» WHAT THE TASK ASKS:
Extract, unchanged, every line from the top of the material below through the line with "Cu 5.949 8.458 13.308", and no more.
(EXTRACTED RECORDS Opens)
Al 7.194 4.494 4.213
Al 2.38 6.931 5.372
Al 7.18 6.93 5.373
Al -0.008 0.591 5.458
Al 4.787 0.59 5.456
Cu 1.189 2.828 5.726
Cu 3.584 2.824 5.725
Cu 5.986 2.828 5.724
Cu 8.386 2.825 5.728
Al -0.02 5.074 5.992
Al 4.778 5.071 5.999
Al -0.019 8.28 6.044
Al 4.779 8.281 6.045
Al 2.374 1.192 7.286
Al 7.172 1.195 7.285
Al 2.382 4.408 7.335
Al 7.177 4.405 7.337
Cu 1.168 6.647 7.611
Cu -1.229 6.651 7.605
Cu 3.571 6.654 7.603
Cu 5.969 6.652 7.611
Al 2.365 8.885 7.874
Al 7.164 8.885 7.877
Al -0.027 2.55 7.959
Al 4.775 2.542 7.957
Al -0.04 4.984 9.124
Al 4.758 4.982 9.114
Al -0.038 8.181 9.252
Al 4.759 8.169 9.269
Cu 1.169 0.923 9.542
Cu 3.559 0.923 9.545
Cu 5.963 0.915 9.541
Cu 8.355 0.915 9.546
Al 2.363 3.18 9.718
Al 7.163 3.174 9.716
Al 2.365 6.362 9.818
Al 7.169 6.371 9.82
Al -0.043 2.532 11.042
Al 4.76 2.545 11.067
Al 2.355 8.749 11.088
Al 7.167 8.762 11.083
Cu 3.525 4.734 11.339
Cu 5.985 4.739 11.327
Cu 1.176 4.735 11.355
Cu 8.333 4.739 11.357
Al -0.052 6.935 11.685
Al 4.745 6.929 11.722
Al 2.357 0.679 11.819
Al 7.139 0.701 11.81
Al -0.049 1.19 13.333
Al 4.734 1.19 13.313
Al 2.419 3.117 13.327
Al 7.084 3.125 13.268
Al -0.047 4.139 13.334
Al 4.756 4.4 13.341
Al 2.31 6.092 13.307
Al 7.184 6.086 13.312
Cu -1.255 8.425 13.341
Cu 1.149 8.425 13.325
Cu 3.544 8.464 13.338
Cu 5.949 8.458 13.308
Al 2.381 0.708 14.847
Al 7.12 0.785 14.824
Al 4.612 6.91 14.906
Al -0.019 6.923 14.975
Cu 1.185 4.726 15.303
Cu 5.983 4.728 15.344
Cu 8.337 4.739 15.307
Cu 3.527 4.729 15.355
Al -0.04 2.534 15.633
Al 4.755 2.533 15.594
Al 2.342 8.77 15.58
Al 7.238 8.858 15.554
C 5.941 7.541 16.18
Al 7.249 6.288 16.918
Al 2.347 6.373 16.858
Al 2.356 3.176 16.967
Al 7.148 3.208 16.974
Cu 3.556 0.928 17.137
Cu 5.967 0.931 17.126
Cu 1.166 0.921 17.154
Cu 8.36 0.986 17.171
Al -0.018 8.174 17.414
Al 4.72 8.241 17.541
Al 4.728 4.931 17.61
Al 0.006 4.995 17.554
Al 4.778 2.516 18.746
Al -0.018 2.58 18.744
Al 2.339 8.893 18.816
Al 7.208 8.933 18.899
Cu 5.975 6.639 19.147
Cu -1.226 6.675 19.09
Cu 1.174 6.655 19.09
Cu 3.578 6.65 19.08
Al 2.368 1.207 19.41
Al 7.18 1.199 19.412
Al 2.379 4.412 19.364
Al 7.176 4.417 19.371
Al -0.025 5.087 20.699
Al 4.766 5.062 20.716
Al -0.011 8.285 20.659
Al 4.792 8.289 20.654
Cu 1.19 2.847 20.977
Cu 3.583 2.818 20.972
Cu 5.986 2.83 20.972
Cu 8.385 2.834 20.97
Al 4.796 0.591 21.237
Al -0.002 0.619 21.279
Al 2.387 6.934 21.318
Al 7.197 6.933 21.348
Al 2.398 4.503 22.49
Al 7.196 4.493 22.493
Al 2.393 1.309 22.637
Al 7.183 1.31 22.632
Cu -1.194 8.563 22.921
Cu 1.196 8.562 22.916
Cu 3.601 8.559 22.912
Cu 5.991 8.564 22.918
Al 0.001 6.301 23.086
Al 4.798 6.303 23.088
Al -0.004 3.119 23.189
Al 4.793 3.118 23.186
Al 2.399 6.946 24.43
Al 7.2 6.946 24.431
Al 0.005 0.726 24.46
Al 4.803 0.724 24.456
(EXTRACTED RECORDS Closes)
» SOLUTION BELOW:
Al 7.194 4.494 4.213
Al 2.38 6.931 5.372
Al 7.18 6.93 5.373
Al -0.008 0.591 5.458
Al 4.787 0.59 5.456
Cu 1.189 2.828 5.726
Cu 3.584 2.824 5.725
Cu 5.986 2.828 5.724
Cu 8.386 2.825 5.728
Al -0.02 5.074 5.992
Al 4.778 5.071 5.999
Al -0.019 8.28 6.044
Al 4.779 8.281 6.045
Al 2.374 1.192 7.286
Al 7.172 1.195 7.285
Al 2.382 4.408 7.335
Al 7.177 4.405 7.337
Cu 1.168 6.647 7.611
Cu -1.229 6.651 7.605
Cu 3.571 6.654 7.603
Cu 5.969 6.652 7.611
Al 2.365 8.885 7.874
Al 7.164 8.885 7.877
Al -0.027 2.55 7.959
Al 4.775 2.542 7.957
Al -0.04 4.984 9.124
Al 4.758 4.982 9.114
Al -0.038 8.181 9.252
Al 4.759 8.169 9.269
Cu 1.169 0.923 9.542
Cu 3.559 0.923 9.545
Cu 5.963 0.915 9.541
Cu 8.355 0.915 9.546
Al 2.363 3.18 9.718
Al 7.163 3.174 9.716
Al 2.365 6.362 9.818
Al 7.169 6.371 9.82
Al -0.043 2.532 11.042
Al 4.76 2.545 11.067
Al 2.355 8.749 11.088
Al 7.167 8.762 11.083
Cu 3.525 4.734 11.339
Cu 5.985 4.739 11.327
Cu 1.176 4.735 11.355
Cu 8.333 4.739 11.357
Al -0.052 6.935 11.685
Al 4.745 6.929 11.722
Al 2.357 0.679 11.819
Al 7.139 0.701 11.81
Al -0.049 1.19 13.333
Al 4.734 1.19 13.313
Al 2.419 3.117 13.327
Al 7.084 3.125 13.268
Al -0.047 4.139 13.334
Al 4.756 4.4 13.341
Al 2.31 6.092 13.307
Al 7.184 6.086 13.312
Cu -1.255 8.425 13.341
Cu 1.149 8.425 13.325
Cu 3.544 8.464 13.338
Cu 5.949 8.458 13.308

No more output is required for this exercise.